Nothing but the lines from the top of the following entries through the line with "(BEB) theory on" should be printed, exactly as they are.

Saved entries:
#####
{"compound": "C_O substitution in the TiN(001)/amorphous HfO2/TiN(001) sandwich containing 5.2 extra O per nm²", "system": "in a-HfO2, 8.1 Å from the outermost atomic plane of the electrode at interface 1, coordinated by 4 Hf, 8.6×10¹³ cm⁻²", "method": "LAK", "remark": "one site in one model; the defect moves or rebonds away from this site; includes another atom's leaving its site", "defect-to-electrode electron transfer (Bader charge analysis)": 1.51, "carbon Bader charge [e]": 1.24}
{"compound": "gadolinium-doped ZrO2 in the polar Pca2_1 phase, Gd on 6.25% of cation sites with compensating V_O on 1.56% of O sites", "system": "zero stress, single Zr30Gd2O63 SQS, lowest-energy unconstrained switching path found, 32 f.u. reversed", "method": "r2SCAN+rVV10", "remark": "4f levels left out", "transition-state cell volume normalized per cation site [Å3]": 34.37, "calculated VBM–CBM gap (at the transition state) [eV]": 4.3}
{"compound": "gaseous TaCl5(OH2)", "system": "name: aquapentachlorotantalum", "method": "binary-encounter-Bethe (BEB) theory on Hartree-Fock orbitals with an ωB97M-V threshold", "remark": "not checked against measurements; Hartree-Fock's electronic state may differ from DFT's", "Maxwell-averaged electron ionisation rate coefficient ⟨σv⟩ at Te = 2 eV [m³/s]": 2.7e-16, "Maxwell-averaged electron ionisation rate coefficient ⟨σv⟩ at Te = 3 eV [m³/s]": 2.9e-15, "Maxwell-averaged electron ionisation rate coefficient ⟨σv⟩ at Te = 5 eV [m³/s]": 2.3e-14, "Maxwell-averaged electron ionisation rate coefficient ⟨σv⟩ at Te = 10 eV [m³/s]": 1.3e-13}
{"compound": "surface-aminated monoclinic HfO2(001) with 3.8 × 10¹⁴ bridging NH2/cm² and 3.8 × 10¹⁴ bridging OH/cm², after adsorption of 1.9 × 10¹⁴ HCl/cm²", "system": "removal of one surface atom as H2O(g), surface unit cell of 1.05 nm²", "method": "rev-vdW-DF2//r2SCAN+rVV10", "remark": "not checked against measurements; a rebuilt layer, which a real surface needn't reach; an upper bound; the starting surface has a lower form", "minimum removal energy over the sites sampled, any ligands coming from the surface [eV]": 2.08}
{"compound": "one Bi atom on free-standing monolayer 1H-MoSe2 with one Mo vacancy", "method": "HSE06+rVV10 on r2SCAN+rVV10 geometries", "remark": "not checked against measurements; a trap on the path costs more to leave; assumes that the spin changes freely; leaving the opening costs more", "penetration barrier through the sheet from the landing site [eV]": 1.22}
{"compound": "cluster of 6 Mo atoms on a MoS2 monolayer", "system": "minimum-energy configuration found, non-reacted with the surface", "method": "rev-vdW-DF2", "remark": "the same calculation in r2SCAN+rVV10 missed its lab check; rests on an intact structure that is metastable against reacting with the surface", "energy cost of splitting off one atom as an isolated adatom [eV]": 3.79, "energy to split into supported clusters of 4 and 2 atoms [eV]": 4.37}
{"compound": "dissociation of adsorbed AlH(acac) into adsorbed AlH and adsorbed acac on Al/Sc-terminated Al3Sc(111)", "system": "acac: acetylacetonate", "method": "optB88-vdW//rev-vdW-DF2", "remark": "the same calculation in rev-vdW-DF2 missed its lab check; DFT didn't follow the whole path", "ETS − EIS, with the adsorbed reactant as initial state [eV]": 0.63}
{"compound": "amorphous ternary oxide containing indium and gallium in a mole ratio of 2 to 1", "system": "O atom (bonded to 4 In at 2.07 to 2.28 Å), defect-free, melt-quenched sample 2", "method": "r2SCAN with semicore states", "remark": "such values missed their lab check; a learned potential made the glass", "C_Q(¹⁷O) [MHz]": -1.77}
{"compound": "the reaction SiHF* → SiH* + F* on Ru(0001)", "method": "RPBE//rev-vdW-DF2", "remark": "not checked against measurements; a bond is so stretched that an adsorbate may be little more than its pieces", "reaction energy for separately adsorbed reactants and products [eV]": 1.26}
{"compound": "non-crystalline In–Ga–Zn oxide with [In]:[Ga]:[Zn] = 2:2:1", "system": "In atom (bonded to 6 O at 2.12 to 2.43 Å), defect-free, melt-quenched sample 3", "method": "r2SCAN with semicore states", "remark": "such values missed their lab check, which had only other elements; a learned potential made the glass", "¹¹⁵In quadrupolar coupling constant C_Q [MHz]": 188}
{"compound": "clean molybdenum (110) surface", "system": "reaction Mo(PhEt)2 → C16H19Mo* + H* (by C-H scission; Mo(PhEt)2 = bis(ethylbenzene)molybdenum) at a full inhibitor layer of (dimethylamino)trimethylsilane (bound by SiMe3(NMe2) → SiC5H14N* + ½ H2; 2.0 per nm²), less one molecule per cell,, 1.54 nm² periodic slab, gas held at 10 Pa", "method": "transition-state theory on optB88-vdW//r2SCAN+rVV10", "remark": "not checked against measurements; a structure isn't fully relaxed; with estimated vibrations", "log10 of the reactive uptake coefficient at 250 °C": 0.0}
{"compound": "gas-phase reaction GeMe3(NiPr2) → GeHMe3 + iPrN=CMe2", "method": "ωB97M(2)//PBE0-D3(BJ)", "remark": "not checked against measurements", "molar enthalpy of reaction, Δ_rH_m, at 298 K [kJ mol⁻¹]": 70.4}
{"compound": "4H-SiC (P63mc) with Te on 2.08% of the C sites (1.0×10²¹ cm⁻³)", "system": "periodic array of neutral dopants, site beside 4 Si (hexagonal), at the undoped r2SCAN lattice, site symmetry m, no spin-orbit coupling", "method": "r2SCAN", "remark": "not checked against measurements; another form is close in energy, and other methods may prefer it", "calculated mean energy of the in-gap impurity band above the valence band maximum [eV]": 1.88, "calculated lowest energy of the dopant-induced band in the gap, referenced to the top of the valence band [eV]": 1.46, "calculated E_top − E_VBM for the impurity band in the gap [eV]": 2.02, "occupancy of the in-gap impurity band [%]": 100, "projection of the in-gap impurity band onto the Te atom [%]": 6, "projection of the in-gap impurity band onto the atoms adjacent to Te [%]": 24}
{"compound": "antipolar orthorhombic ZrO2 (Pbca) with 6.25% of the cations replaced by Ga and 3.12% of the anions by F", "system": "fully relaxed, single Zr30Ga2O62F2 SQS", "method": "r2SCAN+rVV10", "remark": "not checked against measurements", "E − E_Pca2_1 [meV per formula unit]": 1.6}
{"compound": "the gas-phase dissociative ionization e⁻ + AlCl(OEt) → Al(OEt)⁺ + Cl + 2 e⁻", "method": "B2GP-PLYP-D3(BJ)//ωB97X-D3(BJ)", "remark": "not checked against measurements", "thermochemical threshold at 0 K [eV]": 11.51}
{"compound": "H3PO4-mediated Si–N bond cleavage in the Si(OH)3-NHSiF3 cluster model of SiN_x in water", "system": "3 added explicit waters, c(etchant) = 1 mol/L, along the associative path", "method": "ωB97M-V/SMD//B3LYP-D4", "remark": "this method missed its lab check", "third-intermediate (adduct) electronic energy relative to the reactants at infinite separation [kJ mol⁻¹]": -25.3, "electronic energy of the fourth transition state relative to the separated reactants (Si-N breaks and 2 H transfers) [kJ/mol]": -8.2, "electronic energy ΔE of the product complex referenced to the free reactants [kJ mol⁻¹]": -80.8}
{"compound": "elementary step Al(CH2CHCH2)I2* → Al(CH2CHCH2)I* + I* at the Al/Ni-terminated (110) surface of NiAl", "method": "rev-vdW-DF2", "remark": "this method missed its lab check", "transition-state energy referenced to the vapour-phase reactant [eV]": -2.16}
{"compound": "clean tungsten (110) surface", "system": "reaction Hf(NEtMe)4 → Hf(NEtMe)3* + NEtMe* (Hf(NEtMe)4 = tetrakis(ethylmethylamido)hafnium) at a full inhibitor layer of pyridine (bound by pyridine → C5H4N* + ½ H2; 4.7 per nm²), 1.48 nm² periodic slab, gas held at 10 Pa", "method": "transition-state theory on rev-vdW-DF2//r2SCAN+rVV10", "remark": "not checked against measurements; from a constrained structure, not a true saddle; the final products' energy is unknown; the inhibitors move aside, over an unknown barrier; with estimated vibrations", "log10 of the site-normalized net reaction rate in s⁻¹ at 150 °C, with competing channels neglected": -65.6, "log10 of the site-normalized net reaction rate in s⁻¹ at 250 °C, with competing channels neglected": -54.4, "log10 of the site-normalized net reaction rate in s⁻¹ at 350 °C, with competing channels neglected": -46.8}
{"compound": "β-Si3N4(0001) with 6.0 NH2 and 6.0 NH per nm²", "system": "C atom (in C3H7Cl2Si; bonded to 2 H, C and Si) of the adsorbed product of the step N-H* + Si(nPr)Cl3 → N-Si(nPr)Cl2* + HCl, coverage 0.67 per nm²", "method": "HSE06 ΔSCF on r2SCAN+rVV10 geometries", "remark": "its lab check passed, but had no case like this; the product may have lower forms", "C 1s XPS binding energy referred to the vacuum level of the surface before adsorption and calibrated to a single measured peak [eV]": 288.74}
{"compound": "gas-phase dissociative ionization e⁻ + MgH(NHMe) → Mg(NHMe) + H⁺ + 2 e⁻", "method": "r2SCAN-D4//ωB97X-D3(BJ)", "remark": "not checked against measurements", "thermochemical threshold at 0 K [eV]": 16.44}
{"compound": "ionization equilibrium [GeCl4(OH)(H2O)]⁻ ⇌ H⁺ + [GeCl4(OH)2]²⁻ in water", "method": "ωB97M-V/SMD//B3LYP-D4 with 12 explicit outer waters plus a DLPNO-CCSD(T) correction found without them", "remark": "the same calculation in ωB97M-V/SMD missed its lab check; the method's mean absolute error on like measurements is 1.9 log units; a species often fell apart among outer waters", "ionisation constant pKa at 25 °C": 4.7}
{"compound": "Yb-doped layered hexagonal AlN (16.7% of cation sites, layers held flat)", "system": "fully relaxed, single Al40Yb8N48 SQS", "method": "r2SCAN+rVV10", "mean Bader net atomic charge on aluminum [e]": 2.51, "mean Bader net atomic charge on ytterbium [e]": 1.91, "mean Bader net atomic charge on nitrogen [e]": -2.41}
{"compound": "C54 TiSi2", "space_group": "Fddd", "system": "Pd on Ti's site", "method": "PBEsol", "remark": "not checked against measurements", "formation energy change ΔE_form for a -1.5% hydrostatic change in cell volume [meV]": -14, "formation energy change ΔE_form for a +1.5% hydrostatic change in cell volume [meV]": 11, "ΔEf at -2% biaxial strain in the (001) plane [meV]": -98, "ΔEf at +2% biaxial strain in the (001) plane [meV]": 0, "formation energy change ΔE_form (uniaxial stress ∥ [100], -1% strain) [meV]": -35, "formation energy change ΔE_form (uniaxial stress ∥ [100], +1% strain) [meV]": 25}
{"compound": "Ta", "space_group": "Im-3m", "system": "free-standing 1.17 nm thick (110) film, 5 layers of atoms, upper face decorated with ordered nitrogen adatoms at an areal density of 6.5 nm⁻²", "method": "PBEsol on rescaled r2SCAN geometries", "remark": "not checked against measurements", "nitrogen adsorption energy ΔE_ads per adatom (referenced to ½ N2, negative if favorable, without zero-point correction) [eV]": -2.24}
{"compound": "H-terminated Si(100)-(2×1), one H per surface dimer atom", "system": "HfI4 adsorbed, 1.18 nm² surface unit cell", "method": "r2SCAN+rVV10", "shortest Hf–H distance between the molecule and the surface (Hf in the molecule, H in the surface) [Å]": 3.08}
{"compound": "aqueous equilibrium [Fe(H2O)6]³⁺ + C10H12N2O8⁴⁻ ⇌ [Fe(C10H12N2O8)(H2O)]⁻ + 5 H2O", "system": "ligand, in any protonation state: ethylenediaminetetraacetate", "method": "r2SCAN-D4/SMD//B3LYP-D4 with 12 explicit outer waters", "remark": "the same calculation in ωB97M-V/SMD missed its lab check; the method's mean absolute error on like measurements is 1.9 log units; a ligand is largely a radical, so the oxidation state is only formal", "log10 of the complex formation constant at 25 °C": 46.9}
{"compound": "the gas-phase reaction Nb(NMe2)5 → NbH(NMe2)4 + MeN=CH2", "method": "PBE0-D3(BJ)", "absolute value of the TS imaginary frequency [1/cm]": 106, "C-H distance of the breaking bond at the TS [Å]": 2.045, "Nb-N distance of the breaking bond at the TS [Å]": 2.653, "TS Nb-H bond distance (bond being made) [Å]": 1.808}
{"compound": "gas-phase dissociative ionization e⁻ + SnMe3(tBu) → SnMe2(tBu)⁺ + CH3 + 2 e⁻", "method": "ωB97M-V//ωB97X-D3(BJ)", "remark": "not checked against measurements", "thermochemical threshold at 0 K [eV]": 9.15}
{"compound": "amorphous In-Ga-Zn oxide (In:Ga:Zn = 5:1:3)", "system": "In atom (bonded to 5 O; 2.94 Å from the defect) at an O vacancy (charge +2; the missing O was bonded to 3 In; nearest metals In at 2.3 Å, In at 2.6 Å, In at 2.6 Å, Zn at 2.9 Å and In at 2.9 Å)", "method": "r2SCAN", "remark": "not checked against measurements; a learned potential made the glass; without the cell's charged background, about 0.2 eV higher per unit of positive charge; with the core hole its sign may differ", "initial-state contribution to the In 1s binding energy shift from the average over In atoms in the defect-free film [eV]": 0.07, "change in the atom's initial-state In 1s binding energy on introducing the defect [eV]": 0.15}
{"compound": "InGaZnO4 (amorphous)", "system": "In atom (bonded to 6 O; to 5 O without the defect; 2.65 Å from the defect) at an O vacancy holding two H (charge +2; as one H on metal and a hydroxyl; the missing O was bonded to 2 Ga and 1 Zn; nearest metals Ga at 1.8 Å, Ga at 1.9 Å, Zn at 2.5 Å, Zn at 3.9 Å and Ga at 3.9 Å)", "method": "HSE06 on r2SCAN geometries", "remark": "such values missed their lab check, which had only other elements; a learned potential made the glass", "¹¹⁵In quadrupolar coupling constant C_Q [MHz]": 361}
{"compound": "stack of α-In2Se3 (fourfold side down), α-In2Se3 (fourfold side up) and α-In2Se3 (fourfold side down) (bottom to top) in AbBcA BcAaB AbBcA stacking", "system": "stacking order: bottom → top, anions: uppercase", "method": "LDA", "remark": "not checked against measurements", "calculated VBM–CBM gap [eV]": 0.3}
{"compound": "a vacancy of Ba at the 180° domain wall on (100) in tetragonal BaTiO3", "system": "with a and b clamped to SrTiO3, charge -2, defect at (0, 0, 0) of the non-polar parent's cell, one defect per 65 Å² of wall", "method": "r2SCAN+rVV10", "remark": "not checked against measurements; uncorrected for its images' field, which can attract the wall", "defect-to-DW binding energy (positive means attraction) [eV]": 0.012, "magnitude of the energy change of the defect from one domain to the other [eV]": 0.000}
#####
Response to this task ->
{"compound": "C_O substitution in the TiN(001)/amorphous HfO2/TiN(001) sandwich containing 5.2 extra O per nm²", "system": "in a-HfO2, 8.1 Å from the outermost atomic plane of the electrode at interface 1, coordinated by 4 Hf, 8.6×10¹³ cm⁻²", "method": "LAK", "remark": "one site in one model; the defect moves or rebonds away from this site; includes another atom's leaving its site", "defect-to-electrode electron transfer (Bader charge analysis)": 1.51, "carbon Bader charge [e]": 1.24}
{"compound": "gadolinium-doped ZrO2 in the polar Pca2_1 phase, Gd on 6.25% of cation sites with compensating V_O on 1.56% of O sites", "system": "zero stress, single Zr30Gd2O63 SQS, lowest-energy unconstrained switching path found, 32 f.u. reversed", "method": "r2SCAN+rVV10", "remark": "4f levels left out", "transition-state cell volume normalized per cation site [Å3]": 34.37, "calculated VBM–CBM gap (at the transition state) [eV]": 4.3}
{"compound": "gaseous TaCl5(OH2)", "system": "name: aquapentachlorotantalum", "method": "binary-encounter-Bethe (BEB) theory on Hartree-Fock orbitals with an ωB97M-V threshold", "remark": "not checked against measurements; Hartree-Fock's electronic state may differ from DFT's", "Maxwell-averaged electron ionisation rate coefficient ⟨σv⟩ at Te = 2 eV [m³/s]": 2.7e-16, "Maxwell-averaged electron ionisation rate coefficient ⟨σv⟩ at Te = 3 eV [m³/s]": 2.9e-15, "Maxwell-averaged electron ionisation rate coefficient ⟨σv⟩ at Te = 5 eV [m³/s]": 2.3e-14, "Maxwell-averaged electron ionisation rate coefficient ⟨σv⟩ at Te = 10 eV [m³/s]": 1.3e-13}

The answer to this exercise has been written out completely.